** PROBLEM TO WORK ON **
The entries below need to be transcribed verbatim.
────
Rough figures, taken from calculations and perturbed at random

monoclinic hafnium oxide, C$_{\mathrm{O}}$–C$_{\mathrm{O}}$ complex by approximate HSE06 (remark: a level of C_O–C_O may be missing) -> binding energy of the complex for neutral defects (energy cost of separating the pair) 5.36 eV
α-alumina, O$_{\mathrm{i}}$–O$_{\mathrm{i}}$ complex by approximate HSE06 -> binding energy of the complex for neutral defects (energy cost of separating the pair) 0.56 eV
β-gallium oxide [C2/m], V$_{\mathrm{O}}$–Hf$_{\mathrm{Ga}}$ complex by approximate HSE06 (remark: Hf_Ga–v_O(+3) has rearranged away from the named sites) -> binding energy of the complex for Fermi level at the host's own trapped hole's level (energy cost of separating the pair) -1.03 eV
monoclinic zirconia, F$_{\mathrm{i}}$–Mg$_{\mathrm{Zr}}$ complex by approximate HSE06 (remark: Mg_Zr–F_i(-1) can rearrange into a lower defect; Mg_Zr–F_i can rearrange into a lower defect; the host may rearrange around F_i(0); F_i can rearrange into a lower defect) -> binding energy of the complex for neutral defects (energy cost of separating the pair) 0.29 eV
Estimates for ideal, clean interfaces

compound, theory, remark, result
ZnCN₂ (110) (I-42d) with a FeSn (20-21) (P6/mmm) overlayer, estimated r2SCAN+rVV10, this method failed a lab check: work of separation, work of separation per unit area 0.5 J/m2
SrSn (010) (Cmcm) with a PrB₆ (111) (Pm-3m) overlayer, estimated r2SCAN+rVV10, -, work of separation per unit area 0.9 J/m2
Ga₂O₃ (100) (C2/m) with a SrF₂ (111) (Fm-3m) overlayer, estimated r2SCAN+rVV10, -, work of separation per unit area 0.5 J/m2
SrZn₂P₂ (10-11) (P-3m1) with a MgV₂O₆ (001) (C2/m) overlayer, estimated r2SCAN+rVV10, -, work of separation per unit area 0.6 J/m2
K₂MgH₄ (001) (I4/mmm) with an YSi (001) (Cmcm) overlayer, estimated r2SCAN+rVV10, this method failed a lab check: work of separation, work of separation per unit area 0.6 J/m2
BN (0001) (layered boron nitride structure)/Ca (001) interface, estimated r2SCAN+rVV10, this method failed its lab check, interface separation energy 0.2 J/m2
Na₄OI₂ (001) (I4/mmm) with a BaNbO₃ (100) (Pm-3m) overlayer, estimated r2SCAN+rVV10, this method failed a lab check: work of separation, work of separation per unit area 0.4 J/m2
Fm-3m Ac(110) on R-3m CuAlO2(01-12), estimated r2SCAN+rVV10, this method failed a lab check: work of separation, work of separation per unit area 1 J/m2
TaB (111) (Cmcm) with a Sr₂Nb₅O₉ (001) (P4/mmm) overlayer, estimated r2SCAN+rVV10, -, work of separation per unit area 1.8 J/m2
PbTiO₃ (100) (P4mm) with a LaTe (100) (Fm-3m) overlayer, estimated r2SCAN+rVV10, this method failed a lab check: work of separation, work of separation per unit area 1.4 J/m2
Ba₂HfS₄ (001) (I4/mmm) with a TaB₂ (0001) (P6/mmm) overlayer, estimated r2SCAN+rVV10, this method failed a lab check: work of separation, work of separation per unit area 1.6 J/m2
P-3m1 Sb2Te(0001) on Pm-3n Nb3Au(100), estimated r2SCAN+rVV10, -, work of separation per unit area 2.3 J/m2
NdRhO₃ (100) (Pnma) with a RuO₂ (100) (P4₂/mnm) overlayer, estimated r2SCAN+rVV10, this method failed a lab check: work of separation, work of separation per unit area 2.6 J/m2
LaInO₃ (001) (orthorhombic perovskite structure)/Mo (110) interface, estimated r2SCAN+rVV10, this method failed a lab check: a work of adhesion's change between two substrates, interface separation energy 2.6 J/m2
BeSiN₂ (010) (Pna2₁) with a NdZn (111) (Pm-3m) overlayer, estimated r2SCAN+rVV10, this method failed a lab check: work of separation, work of separation per unit area 2.1 J/m2
P4132 Mo3Al2C(100) on I4/mcm W5Si3(100), estimated r2SCAN+rVV10, -, work of separation per unit area 3.6 J/m2
BaZrO₃ (100) (Pm-3m) with a ZnGa₂O₄ (100) (Fd-3m) overlayer, estimated r2SCAN+rVV10, -, work of separation per unit area 1.9 J/m2
P6/mmm NbB2(10-11) on F-43m ZnTe(110), estimated r2SCAN+rVV10, this method failed a lab check: work of separation, work of separation per unit area 0.9 J/m2
NiSi (210) (MnP structure)/Pt (001) interface, estimated r2SCAN+rVV10, "this method has passed no lab check, and failed one on pairs that react", interface separation energy 4.2 J/m2
SrVO₃ (110) (cubic perovskite structure)/Pt (001) interface, estimated r2SCAN+rVV10, "this method has passed no lab check, and failed one on pairs that react", interface separation energy 1.5 J/m2
Pm-3m TiIr3(100) on Cmmm CdUO4(010), estimated r2SCAN+rVV10, this method failed a lab check: work of separation, work of separation per unit area 2.3 J/m2
Bi₂Ir₂O₇ (110) (Fd-3m) with a DyH₂ (110) (Fm-3m) overlayer, estimated r2SCAN+rVV10, -, work of separation per unit area 3.8 J/m2
Si₃N₄ (10−10) (α-silicon nitride structure)/Ba (110) interface, estimated r2SCAN+rVV10, this method failed its lab check, interface separation energy 2.5 J/m2
ZrGe₂ (010) (Cmcm) with a ZrSi₂ (021) (Cmcm) overlayer, estimated r2SCAN+rVV10, -, work of separation per unit area 2.4 J/m2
────
** RESULT **
Rough figures, taken from calculations and perturbed at random

monoclinic hafnium oxide, C$_{\mathrm{O}}$–C$_{\mathrm{O}}$ complex by approximate HSE06 (remark: a level of C_O–C_O may be missing) -> binding energy of the complex for neutral defects (energy cost of separating the pair) 5.36 eV
α-alumina, O$_{\mathrm{i}}$–O$_{\mathrm{i}}$ complex by approximate HSE06 -> binding energy of the complex for neutral defects (energy cost of separating the pair) 0.56 eV
β-gallium oxide [C2/m], V$_{\mathrm{O}}$–Hf$_{\mathrm{Ga}}$ complex by approximate HSE06 (remark: Hf_Ga–v_O(+3) has rearranged away from the named sites) -> binding energy of the complex for Fermi level at the host's own trapped hole's level (energy cost of separating the pair) -1.03 eV
monoclinic zirconia, F$_{\mathrm{i}}$–Mg$_{\mathrm{Zr}}$ complex by approximate HSE06 (remark: Mg_Zr–F_i(-1) can rearrange into a lower defect; Mg_Zr–F_i can rearrange into a lower defect; the host may rearrange around F_i(0); F_i can rearrange into a lower defect) -> binding energy of the complex for neutral defects (energy cost of separating the pair) 0.29 eV
Estimates for ideal, clean interfaces

compound, theory, remark, result
ZnCN₂ (110) (I-42d) with a FeSn (20-21) (P6/mmm) overlayer, estimated r2SCAN+rVV10, this method failed a lab check: work of separation, work of separation per unit area 0.5 J/m2
SrSn (010) (Cmcm) with a PrB₆ (111) (Pm-3m) overlayer, estimated r2SCAN+rVV10, -, work of separation per unit area 0.9 J/m2
Ga₂O₃ (100) (C2/m) with a SrF₂ (111) (Fm-3m) overlayer, estimated r2SCAN+rVV10, -, work of separation per unit area 0.5 J/m2
SrZn₂P₂ (10-11) (P-3m1) with a MgV₂O₆ (001) (C2/m) overlayer, estimated r2SCAN+rVV10, -, work of separation per unit area 0.6 J/m2
K₂MgH₄ (001) (I4/mmm) with an YSi (001) (Cmcm) overlayer, estimated r2SCAN+rVV10, this method failed a lab check: work of separation, work of separation per unit area 0.6 J/m2
BN (0001) (layered boron nitride structure)/Ca (001) interface, estimated r2SCAN+rVV10, this method failed its lab check, interface separation energy 0.2 J/m2
Na₄OI₂ (001) (I4/mmm) with a BaNbO₃ (100) (Pm-3m) overlayer, estimated r2SCAN+rVV10, this method failed a lab check: work of separation, work of separation per unit area 0.4 J/m2
Fm-3m Ac(110) on R-3m CuAlO2(01-12), estimated r2SCAN+rVV10, this method failed a lab check: work of separation, work of separation per unit area 1 J/m2
TaB (111) (Cmcm) with a Sr₂Nb₅O₉ (001) (P4/mmm) overlayer, estimated r2SCAN+rVV10, -, work of separation per unit area 1.8 J/m2
PbTiO₃ (100) (P4mm) with a LaTe (100) (Fm-3m) overlayer, estimated r2SCAN+rVV10, this method failed a lab check: work of separation, work of separation per unit area 1.4 J/m2
Ba₂HfS₄ (001) (I4/mmm) with a TaB₂ (0001) (P6/mmm) overlayer, estimated r2SCAN+rVV10, this method failed a lab check: work of separation, work of separation per unit area 1.6 J/m2
P-3m1 Sb2Te(0001) on Pm-3n Nb3Au(100), estimated r2SCAN+rVV10, -, work of separation per unit area 2.3 J/m2
NdRhO₃ (100) (Pnma) with a RuO₂ (100) (P4₂/mnm) overlayer, estimated r2SCAN+rVV10, this method failed a lab check: work of separation, work of separation per unit area 2.6 J/m2
LaInO₃ (001) (orthorhombic perovskite structure)/Mo (110) interface, estimated r2SCAN+rVV10, this method failed a lab check: a work of adhesion's change between two substrates, interface separation energy 2.6 J/m2
BeSiN₂ (010) (Pna2₁) with a NdZn (111) (Pm-3m) overlayer, estimated r2SCAN+rVV10, this method failed a lab check: work of separation, work of separation per unit area 2.1 J/m2
P4132 Mo3Al2C(100) on I4/mcm W5Si3(100), estimated r2SCAN+rVV10, -, work of separation per unit area 3.6 J/m2
BaZrO₃ (100) (Pm-3m) with a ZnGa₂O₄ (100) (Fd-3m) overlayer, estimated r2SCAN+rVV10, -, work of separation per unit area 1.9 J/m2
P6/mmm NbB2(10-11) on F-43m ZnTe(110), estimated r2SCAN+rVV10, this method failed a lab check: work of separation, work of separation per unit area 0.9 J/m2
NiSi (210) (MnP structure)/Pt (001) interface, estimated r2SCAN+rVV10, "this method has passed no lab check, and failed one on pairs that react", interface separation energy 4.2 J/m2
SrVO₃ (110) (cubic perovskite structure)/Pt (001) interface, estimated r2SCAN+rVV10, "this method has passed no lab check, and failed one on pairs that react", interface separation energy 1.5 J/m2
Pm-3m TiIr3(100) on Cmmm CdUO4(010), estimated r2SCAN+rVV10, this method failed a lab check: work of separation, work of separation per unit area 2.3 J/m2
Bi₂Ir₂O₇ (110) (Fd-3m) with a DyH₂ (110) (Fm-3m) overlayer, estimated r2SCAN+rVV10, -, work of separation per unit area 3.8 J/m2
Si₃N₄ (10−10) (α-silicon nitride structure)/Ba (110) interface, estimated r2SCAN+rVV10, this method failed its lab check, interface separation energy 2.5 J/m2
ZrGe₂ (010) (Cmcm) with a ZrSi₂ (021) (Cmcm) overlayer, estimated r2SCAN+rVV10, -, work of separation per unit area 2.4 J/m2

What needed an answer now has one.